=== Problem to work on ===
Go through the following data and transcribe exactly the stretch of lines from the one holding "Zn 4.766 1.877 0.978" to the one holding "Ga 7.236 5.157 5.592", both included.

Listed records START

Ga 0.494 6.771 2.271
O 9.031 7.777 2.327
O 0.578 3.026 2.368
In 3.456 6.76 2.448
O 9.325 0.852 2.466
O 8.884 3.711 2.541
Ga 8.887 5.596 2.515
Zn 2.615 3.831 2.678
O 5.227 8.062 2.852
O 5.766 0.038 2.998
O 1.694 7.846 3.167
O 4.23 4.884 3.359
O 3.334 10.155 3.464
Zn 7.546 2.852 3.609
O 10.577 5.788 3.56
Zn 4.049 1 3.68
Ga 1.498 9.658 3.718
Ga 0.153 4.057 3.873
O 10.309 9.627 3.987
O 1.164 0.747 4.055
O 8.164 6.034 4.28
In 10.077 0.781 4.489
In 9.065 7.927 4.48
Ga 6.739 10.617 4.48
O 1.886 4.25 4.553
Ga 5.453 7.84 4.699
O 7.101 8.851 4.698
O 8.018 0.936 4.946
O 3.474 6.888 4.855
O 10.214 2.942 5.002
O 6.608 3.521 5.099
Ga 3.455 5.035 5.132
O 3.69 1.933 5.262
Ga 7.216 5.157 5.538
O 1.651 9.355 5.593
O 5.884 6.39 5.713
O 5.886 0.194 6.012
In 1.916 1.191 6.003
Ga 2.764 8.025 6.093
Zn 5.064 2.873 6.151
O 4.578 8.669 6.334
O 9.769 7.872 6.441
O 10.803 0.302 6.552
Zn 0.025 9.306 6.65
Ga 7.456 1.084 6.767
Ga 10.436 3.359 6.766
O 4.052 4.501 6.805
Ga 4.754 10.342 7.14
O 7.982 5.127 7.248
O 10.57 5.112 7.217
O 1.043 2.609 7.288
O 3.067 0.026 7.424
Zn 5.684 7.231 7.393
O 6.309 2.295 7.572
O 9.084 2.292 7.568
Ga 9.153 6.562 7.575
O 2.029 7.415 7.673
O 8.306 10.74 7.819
Ga 9.934 0.616 8.199
Zn 0.978 5.819 8.187
O 7.452 7.579 8.178
O 0.428 9.783 8.637
In 7.696 3.591 8.674
Ga 4.183 4.672 8.708
O 5.783 10.251 8.653
O 4.537 6.669 8.846
Ga 7.481 9.34 8.811
Ga 2.214 10.352 8.913
Zn 1.763 2.64 8.984
O 3.736 2.895 9.13
Zn 5.393 1.676 9.176
O 10.239 6.777 9.184
Ga 2.853 7.397 9.397
O 5.984 4.614 9.476
O 2.394 5.47 9.555
O 3.447 9.169 9.602
Ga 10.801 8.581 9.924
O 1.875 0.782 9.966
O 9.852 0.982 10.037
O 9.037 9.127 10.048
O 7.118 2.163 10.12
In 6.267 6.556 10.162
O 8.948 4.008 10.523
O 6.492 8.681 10.453
Ga 9.623 5.74 10.636
O 1.361 7.801 10.602
Ga 4.954 9.89 10.563
O 4.76 0.717 10.668
O 1.243 3.171 10.755
Ga 8.16 0.843 10.859
Zn 0.424 0.363 11.123
H 7.414 10.539 11.117
In 3.255 2.009 11.213
O 8.142 6.608 11.187
Ga 1.935 4.868 11.375
Ga 8.102 8.454 11.492
Zn 7.298 3.357 11.696
O 3.604 4.044 11.696
O 0.048 5.303 11.677
O 5.181 6.674 11.947
O 0.049 9.576 11.883
In 10.42 3.132 11.977
O 4.718 9.508 12.349
Ga 1.122 8.041 12.49
O 8.018 1.628 12.572
Ga 4.808 5.04 12.572
O 10.915 1.28 12.788
O 2.122 6.309 12.807
O 2.778 0.914 12.909
O 6.293 4.078 13.07
Zn 5.809 8.153 13.168
O 7.749 8.568 13.233
O 1.266 3.644 13.38
O 10.578 7.363 13.362
Zn 10.31 10.426 13.472
Zn 3.508 10.21 13.567
O 9.676 4.138 13.765
Hf 0.263 5.47 13.859
O 2.139 8.629 13.994
Hf 1.532 1.845 14.147
Hf 7.31 0.954 14.348
O 4.281 5.24 14.39
Zn 9.008 7.643 14.501
Hf 3.197 6.956 14.689
O 8.878 10.756 14.742
O 5.615 2.071 14.865
O 4.978 7.941 14.912
O 0.514 10.825 15.027
Hf 5.697 4.065 15.14
O 1.664 5.709 15.348
O 6.05 10.621 15.324
O 8.39 2.206 15.464
O 2.961 2.387 15.541
O 3.261 10.558 15.466
O 7.291 5.131 15.638
O 10.082 5.963 15.57
O 0.345 2.206 15.783
Hf 9.104 4.175 15.81
Hf 9.919 0.869 16.148
O 7.987 8.003 16.066
Hf 1.563 9.486 16.147
Hf 4.503 0.947 16.211
Hf 6.151 8.868 16.44
O 2.725 7.722 16.573
O 10.985 8.124 16.675
O 5.37 4.008 17.104
O 10.931 4.147 17.052
Hf 0.678 6.221 17.073
Hf 1.784 3.003 17.173
O 10.117 10.4 17.512
O 5.927 1.225 17.641
O 5.478 7.203 17.557
O 8.419 4.281 17.721
Hf 9.128 8.517 17.738
O 9.483 1.834 17.921
O 3.466 1.896 17.93
Hf 6.823 5.624 17.861
O 7.463 9.693 17.923
O 4.89 9.751 17.885
O 2.12 10.175 17.861
O 2.166 4.85 18.001
Hf 3.672 8.088 18.44
O 1.002 1.81 18.583
O 8.232 6.872 18.649
Hf 5.256 2.848 18.845
Hf 10.035 3.657 18.909
O 10.736 5.788 18.896
O 1.647 7.533 18.959
Hf 6.398 10.96 19.243
Hf 10.055 0.427 19.286
Hf 2.65 0.517 19.355
O 6.075 4.768 19.482
O 10.129 8.461 19.536
O 3.828 6.469 19.68
O 6.903 2.098 19.818
Hf 1.769 5.639 19.919
O 4.61 0.941 20.011
O 3.23 9.434 20.077
O 8.342 10.817 20.133
O 0.768 10.794 20.189
O 0.707 3.927 20.318
O 8.83 4.545 20.255
Hf 9.457 6.516 20.443
O 9.836 2.099 20.483
O 4.155 3.454 20.451
Hf 0.957 8.78 20.517
O 6.119 9.753 20.94
O 2.337 1.63 21.146
Hf 4.724 5.331 21.21
Hf 7.602 3.27 21.3
O 0.401 6.805 21.257
O 8.036 7.692 21.303
Hf 0.535 2.328 21.548
O 2.638 5.596 21.747
Hf 8.09 9.632 21.819
Hf 4.349 9.049 21.869
O 10.253 9.482 21.929
Hf 4.189 2.021 22.023
O 6.625 4.903 22.013
O 5.284 7.189 22.023
O 2.272 8.44 22.148
O 6.208 2.147 22.507
O 9.14 5.726 22.455
O 4.195 10.966 22.519
O 4.224 3.985 22.914
Hf 7.237 6.678 22.945
O 8.684 2.833 22.954
O 0.459 3.502 23.139
Hf 1.616 6.762 23.085
O 0.413 0.946 23.229
O 7.212 8.701 23.503
O 8.659 10.769 23.494
Hf 10.649 10.16 23.742
Hf 9.627 4.407 23.896
O 3.155 1.721 24.026
O 0.301 8.203 23.956
O 4.274 8.926 24.011
Hf 7.091 2.197 24.408
O 3.092 6.365 24.404
O 0.305 5.795 24.523
O 5.789 5.966 24.466
Hf 3.909 10.862 24.558
O 6.053 0.309 24.677
Hf 1.251 2.187 24.667
O 8.484 6.525 24.724
Hf 4.126 4.483 24.805
O 1.91 10.286 24.946
O 8.019 3.91 25.095
Hf 7.485 9.968 25.159
O 5.409 3.001 25.403
Hf 10.178 7.36 25.398
Hf 4.631 7.458 25.35
O 10.659 3.495 25.526
O 2.317 3.821 25.486
O 9.591 9.413 25.512
Zn 7.181 5.475 25.811
O 8.187 1.255 25.884

A reaction's end (Ga30HHf40In10O159Zn20, charge +1), relaxed in r2SCAN:
260
Lattice="11 0 0 0 11 0 0 0 25.96" pbc="T T T"
O 6.269 8.391 0.014
Ga 0.847 4.835 0.208
O 0.619 1.324 0.371
Ga 1.803 9.352 0.55
O 4.508 5.73 0.733
O 4.272 10.977 0.663
O 0.487 8.082 0.845
O 3.436 8.444 0.915
Zn 4.766 1.877 0.978
O 10.265 5.832 0.958
In 9.718 2.428 1.08
O 7.695 9.948 1.329
Zn 7.282 0.838 1.719
O 1.825 5.519 1.68
O 7.172 5.857 1.72
Zn 7.071 7.963 1.783
In 9.793 9.791 1.819
O 1.05 10.367 1.938
Ga 1.402 1.296 2.114
O 6.208 2.608 2.148
Zn 5.707 4.56 2.075
Ga 4.502 9.76 2.089
O 3.158 2.025 2.168
Ga 0.502 6.78 2.276
O 9.364 0.838 2.445
O 0.597 3.045 2.353
O 9.016 7.772 2.35
O 8.889 3.714 2.548
Ga 8.886 5.601 2.535
In 3.467 6.762 2.454
Zn 2.634 3.839 2.686
O 5.237 8.066 2.861
O 5.773 0.041 2.979
O 1.708 7.853 3.174
O 4.242 4.893 3.375
O 3.359 10.161 3.483
Zn 7.548 2.849 3.621
O 10.582 5.801 3.563
Zn 4.067 1.015 3.684
Ga 1.524 9.669 3.72
Ga 0.165 4.072 3.857
O 1.186 0.76 4.05
O 10.309 9.629 4.004
O 8.181 6.025 4.32
In 10.094 0.788 4.474
In 9.054 7.936 4.494
Ga 6.737 10.625 4.465
O 1.893 4.274 4.552
Ga 5.459 7.836 4.711
O 7.098 8.866 4.724
O 8.005 0.994 4.85
O 3.5 6.906 4.865
O 10.235 2.946 4.98
O 6.645 3.512 5.148
Ga 3.459 5.048 5.148
O 3.704 1.982 5.249
Ga 7.236 5.157 5.592
O 1.659 9.365 5.597
O 5.9 6.392 5.736
O 5.891 0.228 5.992
In 1.942 1.216 5.998
Ga 2.777 8.043 6.1
Zn 5.058 2.912 6.181
O 4.591 8.686 6.353
O 10.857 0.35 6.537
O 9.71 7.924 6.482
Zn 0.015 9.34 6.622
Ga 7.461 1.191 6.666
Ga 10.476 3.388 6.731
O 4.056 4.536 6.836
O 10.636 5.156 7.119
Ga 4.808 10.357 7.163
O 1.085 2.661 7.272
O 8.014 5.114 7.307
O 3.122 0.063 7.428
Zn 5.589 7.212 7.411
O 9.106 2.334 7.52
O 6.323 2.316 7.587
Ga 9.231 6.51 7.555
O 8.362 10.777 7.556
O 2.092 7.389 7.677
Ga 9.927 0.66 8.161
Zn 1.013 5.803 8.192
O 7.374 7.554 8.192
Ga 7.599 9.373 8.503
O 0.47 9.757 8.587
In 7.765 3.527 8.739
O 5.888 10.204 8.658
Ga 4.19 4.678 8.757
O 4.588 6.634 8.948
Ga 2.213 10.367 8.877
Zn 1.764 2.625 8.983
O 3.742 2.898 9.145
Zn 5.434 1.726 9.204
O 10.284 6.732 9.169
Ga 2.878 7.398 9.416
O 6.019 4.528 9.508
O 2.394 5.478 9.572
O 3.467 9.191 9.553
Ga 10.783 8.561 9.849
O 9.005 9.123 9.756
O 1.881 0.77 9.976
O 9.837 0.98 9.981
O 7.209 2.005 10.134
In 6.514 6.456 10.067
O 8.888 4.099 10.564
O 1.369 7.841 10.592
O 6.272 8.634 10.612
Ga 4.863 9.968 10.577
O 4.765 0.768 10.682
O 1.248 3.185 10.747
Ga 9.597 5.836 10.709
Ga 8.105 0.533 10.949
Zn 0.358 0.341 11.061
In 3.229 2.046 11.226
O 8.236 6.912 11.164
H 5.756 8.085 11.273
Ga 1.931 4.884 11.395
Ga 8.08 8.956 11.435
Zn 7.216 3.166 11.714
O 3.624 4.094 11.679
O 0.036 5.31 11.685
O 10.925 9.543 11.825
In 10.395 3.144 11.927
O 5.36 6.695 11.903
O 4.634 9.469 12.359
Ga 4.858 5.09 12.526
Ga 1.072 8.05 12.478
O 7.877 1.491 12.612
O 10.891 1.287 12.744
O 2.109 6.329 12.802
O 2.782 0.931 12.915
O 6.28 4.05 13.048
O 7.72 8.644 13.206
Zn 5.84 8.226 13.311
O 1.268 3.647 13.354
O 10.572 7.355 13.401
Zn 10.245 10.462 13.438
Zn 3.453 10.207 13.59
O 9.67 4.113 13.758
Hf 0.242 5.458 13.867
O 2.092 8.634 13.993
Hf 1.502 1.849 14.129
O 4.298 5.285 14.338
Hf 7.279 0.904 14.415
Zn 8.959 7.713 14.434
Hf 3.156 6.955 14.685
O 8.866 10.72 14.795
O 5.592 2.061 14.877
O 4.931 7.948 14.955
O 0.493 10.824 14.993
Hf 5.666 4.06 15.116
O 1.662 5.679 15.348
O 5.987 10.585 15.343
O 8.389 2.185 15.478
O 2.936 2.393 15.533
O 3.216 10.561 15.485
O 7.268 5.106 15.623
O 10.084 5.925 15.582
O 0.332 2.206 15.771
Hf 9.082 4.157 15.802
O 7.967 7.986 16.05
Hf 9.918 0.86 16.156
Hf 4.462 0.954 16.21
Hf 1.513 9.483 16.154
Hf 6.136 8.853 16.482
O 2.684 7.718 16.574
O 10.962 8.098 16.674
O 5.346 3.999 17.088
O 10.915 4.12 17.07
Hf 0.659 6.195 17.069
Hf 1.764 2.993 17.172
O 10.152 10.38 17.508
O 5.9 1.21 17.636
O 5.454 7.184 17.561
O 8.399 4.264 17.716
Hf 9.124 8.498 17.723
Hf 6.805 5.608 17.849
O 9.462 1.807 17.931
O 3.446 1.887 17.928
O 4.89 9.726 17.937
O 7.471 9.698 17.914
O 2.114 10.146 17.872
O 2.15 4.84 18.003
Hf 3.639 8.08 18.444
O 0.989 1.782 18.574
O 8.217 6.862 18.635
Hf 5.239 2.841 18.837
Hf 10.011 3.637 18.91
O 10.718 5.777 18.898
O 1.623 7.523 18.97
Hf 6.377 10.951 19.246
Hf 10.038 0.401 19.29
Hf 2.63 0.502 19.357
O 6.055 4.76 19.471
O 10.108 8.457 19.533
O 3.805 6.461 19.682
O 6.884 2.092 19.813
Hf 1.746 5.626 19.921
O 4.593 0.934 20.011
O 3.205 9.424 20.089
O 8.32 10.808 20.14
O 0.752 10.784 20.2
O 0.688 3.909 20.312
O 8.812 4.535 20.256
O 4.142 3.445 20.449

Listed records END

=== Response area ===
Zn 4.766 1.877 0.978
O 10.265 5.832 0.958
In 9.718 2.428 1.08
O 7.695 9.948 1.329
Zn 7.282 0.838 1.719
O 1.825 5.519 1.68
O 7.172 5.857 1.72
Zn 7.071 7.963 1.783
In 9.793 9.791 1.819
O 1.05 10.367 1.938
Ga 1.402 1.296 2.114
O 6.208 2.608 2.148
Zn 5.707 4.56 2.075
Ga 4.502 9.76 2.089
O 3.158 2.025 2.168
Ga 0.502 6.78 2.276
O 9.364 0.838 2.445
O 0.597 3.045 2.353
O 9.016 7.772 2.35
O 8.889 3.714 2.548
Ga 8.886 5.601 2.535
In 3.467 6.762 2.454
Zn 2.634 3.839 2.686
O 5.237 8.066 2.861
O 5.773 0.041 2.979
O 1.708 7.853 3.174
O 4.242 4.893 3.375
O 3.359 10.161 3.483
Zn 7.548 2.849 3.621
O 10.582 5.801 3.563
Zn 4.067 1.015 3.684
Ga 1.524 9.669 3.72
Ga 0.165 4.072 3.857
O 1.186 0.76 4.05
O 10.309 9.629 4.004
O 8.181 6.025 4.32
In 10.094 0.788 4.474
In 9.054 7.936 4.494
Ga 6.737 10.625 4.465
O 1.893 4.274 4.552
Ga 5.459 7.836 4.711
O 7.098 8.866 4.724
O 8.005 0.994 4.85
O 3.5 6.906 4.865
O 10.235 2.946 4.98
O 6.645 3.512 5.148
Ga 3.459 5.048 5.148
O 3.704 1.982 5.249
Ga 7.236 5.157 5.592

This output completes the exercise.